- Task to carry out -
Reproduce exactly the lines that run from the start of the records below to the line with "Si 6.617 8.566 3.868", inclusive.

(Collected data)
Si 1.475 0.67 1.39
Si 6.617 2.182 1.363
Si 0.622 3.587 1.396
Si 8.754 4.326 1.405
Si -0.208 6.593 1.442
Si 7.871 7.327 1.365
Si 9.999 9.506 1.39
Si 4.052 11.049 1.373
Si 9.646 1.375 1.511
C 2.771 5.847 3.116
C 6.617 2.157 3.243
C 3.637 2.903 3.161
C 5.747 5.116 3.195
C 7.897 7.324 3.237
C 4.901 8.078 3.219
C 1.926 8.816 3.224
C 7.052 10.313 3.204
C 4.055 11.043 3.243
C 1.484 0.676 3.261
C 9.615 1.4 3.34
C 0.633 3.619 3.264
C 8.756 4.366 3.267
C -0.2 6.581 3.283
C 10.016 9.528 3.261
Si 2.357 4.134 3.831
Si 4.467 6.347 3.833
Si 6.192 0.435 3.88
Si 3.201 1.183 3.867
Si 0.225 1.905 3.934
Si 8.317 2.654 3.924
Si 5.327 3.39 3.854
Si 10.463 4.861 3.917
Si 7.459 5.602 3.874
Si 1.52 7.081 3.859
Si 9.606 7.807 3.911
Si 6.617 8.566 3.868
Si 3.628 9.311 3.877
Si 0.637 10.031 3.89
Si 8.744 10.759 3.917
C 5.325 3.377 5.741
C 2.357 4.131 5.732
C 7.454 5.601 5.749
C 4.472 6.347 5.72
C 1.524 7.083 5.724
C 6.194 0.421 5.764
C 3.199 1.175 5.761
C 0.214 1.907 5.798
C 8.314 2.666 5.805
C 10.459 4.871 5.779
C 9.612 7.809 5.774
C 6.624 8.552 5.767
C 3.636 9.308 5.759
C 0.639 10.035 5.774
C 8.741 10.769 5.788
Si 1.492 0.673 6.41
Si 9.588 1.418 6.406
Si 6.602 2.149 6.406
Si 3.624 2.898 6.394
Si 0.645 3.647 6.394
Si 8.75 4.417 6.442
Si 5.735 5.111 6.368
Si 2.779 5.857 6.389
Si -0.188 6.593 6.45
Si 7.915 7.304 6.424
Si 4.909 8.06 6.399
Si 1.931 8.798 6.397
Si 10.024 9.53 6.412
Si 7.038 10.269 6.416
Si 4.057 11.027 6.401
C 5.69 5.086 8.221
C -0.065 6.635 8.226
C 1.483 0.682 8.293
C 9.572 1.443 8.271
C 6.586 2.133 8.278
C 3.613 2.878 8.288
C 0.653 3.647 8.259
C 8.683 4.512 8.321
C 2.792 5.835 8.277
C 7.915 7.213 8.295
C 4.906 8.043 8.28
C 1.94 8.833 8.277
C 10.027 9.551 8.282
C 7.04 10.247 8.298
C 4.054 11.026 8.292
Si 7.876 0.915 8.915
Si 4.892 1.655 8.937
Si 1.902 2.415 8.918
Si 10.022 3.207 8.851
Si 6.99 3.92 8.859
Si 4.032 4.606 8.902
Si 1.048 5.397 8.87
Si 6.229 6.746 8.913
Si 3.2 7.567 8.9
Si 0.216 8.278 8.861
Si 8.334 8.969 8.898
Si 5.321 9.759 8.916
Si 2.345 10.532 8.908
Si -0.668 11.284 8.903
C 8.409 5.916 9.055
C 8.995 6.067 10.486
C 10.033 3.104 10.716
C 6.939 3.822 10.709
C 7.867 0.914 10.831
C 1.891 2.408 10.83
C 4.016 4.603 10.822
C 1.038 5.34 10.79
C 6.116 6.822 10.803
C 3.169 7.567 10.818
C 0.177 8.307 10.761
C 8.286 9.025 10.799
C 5.298 9.777 10.828
C 2.314 10.524 10.803
C -0.68 11.276 10.798
C 4.861 1.64 10.873
Si 8.68 4.346 11.084
Si -0.337 6.549 11.221
Si 1.458 0.674 11.402
Si 9.577 1.43 11.437
Si 6.583 2.15 11.449
Si 0.587 3.635 11.434
Si 5.746 5.084 11.393
Si 2.734 5.84 11.431
Si 7.834 7.271 11.369
Si 1.868 8.792 11.398
Si 10.002 9.534 11.375
Si 7.014 10.264 11.428
Si 3.584 2.899 11.488
Si 4.872 8.053 11.455
Si 4.007 10.989 11.47
C 8.712 4.342 12.814
C -0.337 6.529 13.203
C 1.458 0.674 13.27
C 5.787 5.074 13.286
C 7.872 7.263 13.278
C 1.853 8.791 13.287
C 9.997 9.557 13.257
C 7.004 10.271 13.329
C 9.567 1.452 13.431
C 6.601 2.168 13.396
C 0.546 3.628 13.407
C 2.755 5.854 13.352
C 4.891 8.051 13.415
C 4.001 10.973 13.404
C 3.563 2.915 13.464
Si 10.173 4.803 13.816
Si 7.612 5.436 13.795
Si 1.365 7.057 13.837
Si 9.572 7.805 13.808
Si 8.34 2.881 13.873
Si 4.522 6.295 13.919
Si 0.595 10.038 13.877
Si 8.714 10.774 13.919
Si 6.153 0.418 13.958
Si 3.146 1.143 13.956
Si 0.206 1.877 13.984
Si 5.326 3.405 13.964
Si 2.227 4.191 14.03
Si 6.639 8.518 13.955
Si 3.529 9.208 14.022
C 8.706 4.412 15.14
H 1.173 7.102 15.289
O 9.529 7.932 15.454
O 0.652 10.206 15.535
O 6.045 0.415 15.585
O 2.945 1.024 15.597
O 5.478 3.611 15.61
O 4.751 6.16 15.563
O 6.975 8.553 15.599
O 8.724 10.511 15.561
O 0.411 1.658 15.66
O 1.996 4.46 15.665
O 3.299 8.947 15.655
Si 8.482 8.992 16.105
Si 1.516 0.541 16.209
H 8.694 4.457 16.226
Si 5.163 4.911 16.516
Si 6.201 0.742 17.136
H 10.378 1.725 17.059
Si 2.385 5.129 17.088
O 2.409 6.747 17.09
Si 3.057 8.239 17.099
O 7.423 1.782 17.326
O 3.867 4.582 17.436
O 6.261 5.277 17.65
O 4.864 1.453 17.74
O 8.751 8.943 17.681
O 4.519 8.169 17.787
O 1.216 11.5 17.819
O 10.002 1.53 17.933
O 6.055 10.408 17.88
O 2.079 9.093 18.077
O 1.488 4.582 18.329
Si 8.595 2.147 18.374
O 8.714 3.769 18.524
Si 5.559 9.058 18.629
O 8.941 6.478 18.704
Si 8.381 7.988 18.921
Si 1.472 10.326 18.93
O 6.768 8.064 19.037
Si 4.544 2.211 19.137
Si 5.868 5.035 19.24
O 2.981 2.595 19.287
O 5.475 3.479 19.415
Si 8.688 5.073 19.484
Si 1.874 3.706 19.648
O 0.058 10.023 19.648
H 4.823 5.931 19.725
O 8.165 1.446 19.773
O 4.838 9.537 19.985
O 7.211 5.227 20.13
O 0.517 3.002 20.194
O 2.499 10.671 20.163
O 4.967 1.155 20.28
O 9.037 8.595 20.258
O 9.784 4.868 20.65
Si 4.054 10.759 20.667
Si 10.086 9.689 20.81
O 2.431 4.649 20.877
Si 8.667 1.164 21.276
Si -0.523 3.606 21.296
O 9.25 10.983 21.311
O 9.521 2.473 21.727
O 1.059 6.698 21.755
O -0.233 9.018 22.063
O 7.345 0.934 22.201
Si 1.658 5.247 22.18
O 4.52 10.671 22.218
O 0.41 4.221 22.493
Si 0.205 7.639 22.763
Si 5.623 11.523 23.069
O 9.977 6.797 23.206
O 2.544 5.503 23.507
O 5.224 1.573 23.828
O 1.165 7.928 24.037
O 8.851 4.461 24.098
O 4.131 3.707 24.223
O 9.781 2.041 24.32
O 5.088 6.003 24.303
O 3.952 8.195 24.268
O 6.69 8.256 24.28
O 2.395 10.126 24.332
O 8.717 10.392 24.334
O 6.171 10.653 24.297
O 0.013 11.249 24.335
O 2.637 1.593 24.367
Si 9.603 5.88 24.482
Si 3.694 5.181 24.618
Si 4.09 2.213 24.764
Si 5.334 7.522 24.831
Si 2.458 8.573 24.776
Si 7.328 9.68 24.848
Si 1.513 11.331 24.915
Si 9.646 11.636 24.902
Si 8.815 3.128 25.059
O 7.463 2.143 25.329
O -0.076 5.677 25.282
O 8.554 6.763 25.352
H 1.007 3.023 25.656
H 6.276 4.501 25.676
H -0.635 8.876 25.695
H 4.483 10.457 25.684

A periodic cell (C92H8O63Si119, charge -1, net moment 1 μB), relaxed in r2SCAN:
282
Lattice="11.0972 0 0 -0.4268 11.089 0 -0.8096 0.6209 25.9901" pbc="T T T"
C 4.073 4.638 0.504
C 3.183 7.631 0.628
C 7.972 1.044 0.747
C 4.947 1.639 0.652
C 0.984 5.306 0.73
C 6.17 6.867 0.703
C 8.286 9.033 0.706
C 10.86 0.118 0.77
C 1.896 2.389 0.762
C 10.024 3.057 0.79
C 7.046 3.894 0.782
C 9.195 6.072 0.818
C 0.194 8.295 0.803
C 5.317 9.821 0.788
C 2.33 10.568 0.759
Si 3.637 2.902 1.241
Si 2.766 5.857 1.176
Si 5.751 5.133 1.301
Si 4.891 8.09 1.342
Si 1.906 8.825 1.347
Si 7.045 10.323 1.288
Si 1.47 0.668 1.386
Si 6.611 2.18 1.362
Si 0.616 3.586 1.393
Si 8.75 4.324 1.402
Si -0.213 6.591 1.442
Si 7.866 7.325 1.362
Si 9.994 9.504 1.388
Si 4.047 11.048 1.369
Si 9.642 1.373 1.509
C 2.766 5.847 3.12
C 6.611 2.157 3.247
C 3.632 2.903 3.164
C 5.742 5.114 3.197
C 7.892 7.322 3.239
C 4.896 8.076 3.224
C 1.92 8.814 3.227
C 7.048 10.311 3.205
C 4.05 11.042 3.244
C 1.479 0.675 3.262
C 9.61 1.399 3.342
C 0.628 3.617 3.267
C 8.75 4.365 3.269
C -0.206 6.579 3.289
C 10.011 9.526 3.265
Si 2.351 4.132 3.827
Si 4.461 6.344 3.829
Si 6.186 0.432 3.874
Si 3.196 1.182 3.862
Si 0.221 1.904 3.93
Si 8.313 2.652 3.917
Si 5.321 3.39 3.851
Si 10.457 4.858 3.912
Si 7.452 5.599 3.866
Si 1.514 7.08 3.856
Si 9.598 7.805 3.909
Si 6.614 8.565 3.863
Si 3.622 9.311 3.871
Si 0.631 10.03 3.887
Si 8.74 10.758 3.913
C 5.321 3.38 5.746
C 2.352 4.131 5.734
C 7.447 5.598 5.748
C 4.468 6.344 5.725
C 1.517 7.082 5.729
C 6.189 0.418 5.762
C 3.195 1.175 5.761
C 0.21 1.906 5.798
C 8.311 2.666 5.807
C 10.453 4.868 5.783
C 9.602 7.807 5.783
C 6.621 8.548 5.772
C 3.628 9.309 5.758
C 0.633 10.034 5.775
C 8.736 10.768 5.788
Si 1.488 0.672 6.407
Si 9.587 1.415 6.401
Si 6.598 2.144 6.391
Si 3.617 2.897 6.391
Si 0.643 3.643 6.39
Si 8.743 4.416 6.428
Si 5.734 5.111 6.368
Si 2.772 5.855 6.386
Si -0.191 6.591 6.437
Si 7.907 7.294 6.419
Si 4.9 8.064 6.38
Si 1.924 8.799 6.393
Si 10.02 9.532 6.408
Si 7.035 10.269 6.41
Si 4.051 11.029 6.395
C 5.71 5.098 8.243
C -0.088 6.627 8.229
C 1.48 0.68 8.293
C 9.57 1.443 8.269
C 6.588 2.123 8.268
C 3.611 2.883 8.287
C 0.647 3.647 8.259
C 8.688 4.536 8.331
C 2.788 5.837 8.277
C 7.919 7.174 8.323
C 4.894 8.061 8.268
C 1.933 8.829 8.276
C 10.018 9.545 8.282
C 7.037 10.243 8.296
C 4.05 11.028 8.29
Si 7.881 0.909 8.918
Si 4.884 1.655 8.94
Si 1.9 2.413 8.922
Si 10.029 3.194 8.862
Si 6.976 3.871 8.851
Si 4.029 4.607 8.913
Si 1.047 5.39 8.878
Si 6.155 6.805 8.898
Si 3.186 7.568 8.905
Si 0.212 8.281 8.868
Si 8.331 8.975 8.91
Si 5.317 9.776 8.921
Si 2.34 10.532 8.911
Si -0.669 11.283 8.906
C 8.723 5.995 8.961
C 9.042 6.074 10.475
C 10.038 3.099 10.719
C 6.946 3.83 10.699
C 7.868 0.916 10.829
C 1.893 2.409 10.831
C 4.018 4.604 10.825
C 1.04 5.34 10.796
C 6.123 6.822 10.79
C 3.172 7.568 10.818
C 0.179 8.305 10.766
C 8.287 9.03 10.8
C 5.299 9.779 10.827
C 2.315 10.525 10.803
C -0.679 11.276 10.798
C 4.864 1.643 10.871
Si 8.694 4.346 11.075
Si -0.315 6.552 11.259
Si 1.46 0.675 11.407
Si 9.579 1.427 11.445
Si 0.591 3.632 11.444
Si 5.745 5.085 11.395
Si 2.738 5.842 11.441
Si 7.846 7.276 11.354
Si 1.872 8.795 11.405
Si 10.005 9.537 11.383
Si 7.013 10.269 11.434
Si 6.586 2.153 11.451
Si 3.585 2.899 11.496
Si 4.875 8.056 11.46
Si 4.007 10.992 11.476
C 8.716 4.355 12.803
C -0.331 6.531 13.21
C 1.461 0.677 13.27
C 5.791 5.077 13.28
C 7.88 7.263 13.26
C 1.857 8.793 13.289
C 10 9.56 13.258
C 7.006 10.275 13.327
C 9.569 1.455 13.431
C 6.604 2.173 13.389
C 0.548 3.63 13.408
C 2.758 5.856 13.355
C 4.897 8.052 13.408
C 4.004 10.976 13.403
C 3.566 2.917 13.465
Si 10.176 4.804 13.819
Si 7.615 5.44 13.79
Si 1.373 7.061 13.849
Si 9.575 7.809 13.81
Si 8.342 2.887 13.866
Si 4.527 6.297 13.922
Si 6.645 8.519 13.949
Si 0.599 10.041 13.883
Si 8.715 10.776 13.924
Si 6.155 0.422 13.961
Si 3.148 1.144 13.961
Si 0.209 1.877 13.99
Si 5.329 3.408 13.966
Si 2.229 4.193 14.038
Si 3.534 9.21 14.027
C 8.706 4.415 15.131
H 1.171 7.106 15.297
O 9.528 7.929 15.45
O 0.655 10.209 15.536
O 6.048 0.424 15.583
O 2.946 1.024 15.598
O 5.488 3.618 15.605
O 4.764 6.163 15.559
O 6.98 8.545 15.587
O 8.723 10.508 15.56
O 0.414 1.659 15.659
O 1.99 4.464 15.665
O 3.306 8.944 15.652
Si 8.482 8.99 16.109
Si 1.518 0.543 16.217
H 8.691 4.453 16.217
Si 5.169 4.914 16.52
Si 6.207 0.74 17.14
H 10.383 1.733 17.077
Si 2.385 5.13 17.093
O 2.413 6.748 17.081
Si 3.061 8.24 17.103
O 7.429 1.78 17.322
O 3.869 4.58 17.426
O 6.266 5.28 17.65
O 4.868 1.446 17.743
O 8.752 8.938 17.681
O 4.523 8.169 17.786
O 1.217 11.502 17.823
O 10.002 1.522 17.944
O 6.065 10.399 17.866
O 2.079 9.097 18.07
O 1.491 4.583 18.331
Si 8.595 2.147 18.379
O 8.717 3.768 18.516
Si 5.565 9.057 18.629
O 8.946 6.475 18.699
Si 8.384 7.983 18.924
Si 1.473 10.325 18.934
O 6.772 8.06 19.035
Si 4.548 2.209 19.14
Si 5.874 5.034 19.243
O 2.986 2.598 19.282
O 5.483 3.477 19.405
Si 8.694 5.07 19.481
O 0.059 10.021 19.648
Si 1.877 3.704 19.652
H 4.826 5.928 19.725
O 8.157 1.45 19.776
O 4.846 9.543 19.981
O 7.218 5.225 20.13
O 0.522 2.998 20.195
O 2.503 10.667 20.164
O 4.967 1.158 20.287
O 9.04 8.591 20.258
O 9.79 4.864 20.645
Si 4.056 10.76 20.669
Si 10.086 9.689 20.811
O 2.432 4.649 20.878
Si 8.665 1.164 21.277
Si -0.52 3.602 21.296
O 9.247 10.981 21.309
O 9.522 2.47 21.729
O 1.058 6.699 21.757
O -0.234 9.02 22.066
O 7.345 0.932 22.206
Si 1.655 5.247 22.18
O 4.52 10.667 22.22
O 0.409 4.22 22.495
Si 0.202 7.64 22.762
Si 5.622 11.521 23.07
O 9.975 6.798 23.207
O 2.54 5.503 23.51
O 5.222 1.569 23.832
O 1.158 7.928 24.042
O 8.844 4.463 24.104
O 4.13 3.706 24.227
O 9.775 2.04 24.323
O 5.086 6 24.309
O 3.948 8.193 24.271
O 6.688 8.252 24.284
O 2.395 10.126 24.336
O 8.715 10.387 24.338
O 6.167 10.652 24.303
O 0.009 11.247 24.338
O 2.631 1.594 24.371
Si 9.6 5.881 24.481
Si 3.69 5.179 24.615
Si 4.087 2.211 24.761
Si 5.331 7.52 24.829
Si 2.454 8.571 24.773
Si 7.325 9.677 24.846
Si 1.509 11.329 24.912
Si 9.642 11.634 24.899
Si 8.808 3.127 25.058
O 7.456 2.143 25.333
O -0.081 5.674 25.287
O 8.555 6.767 25.357
H 1.003 3.023 25.658
H 6.27 4.499 25.678
H -0.639 8.871 25.698
H 4.479 10.453 25.686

- Result for this task -
Si 1.475 0.67 1.39
Si 6.617 2.182 1.363
Si 0.622 3.587 1.396
Si 8.754 4.326 1.405
Si -0.208 6.593 1.442
Si 7.871 7.327 1.365
Si 9.999 9.506 1.39
Si 4.052 11.049 1.373
Si 9.646 1.375 1.511
C 2.771 5.847 3.116
C 6.617 2.157 3.243
C 3.637 2.903 3.161
C 5.747 5.116 3.195
C 7.897 7.324 3.237
C 4.901 8.078 3.219
C 1.926 8.816 3.224
C 7.052 10.313 3.204
C 4.055 11.043 3.243
C 1.484 0.676 3.261
C 9.615 1.4 3.34
C 0.633 3.619 3.264
C 8.756 4.366 3.267
C -0.2 6.581 3.283
C 10.016 9.528 3.261
Si 2.357 4.134 3.831
Si 4.467 6.347 3.833
Si 6.192 0.435 3.88
Si 3.201 1.183 3.867
Si 0.225 1.905 3.934
Si 8.317 2.654 3.924
Si 5.327 3.39 3.854
Si 10.463 4.861 3.917
Si 7.459 5.602 3.874
Si 1.52 7.081 3.859
Si 9.606 7.807 3.911
Si 6.617 8.566 3.868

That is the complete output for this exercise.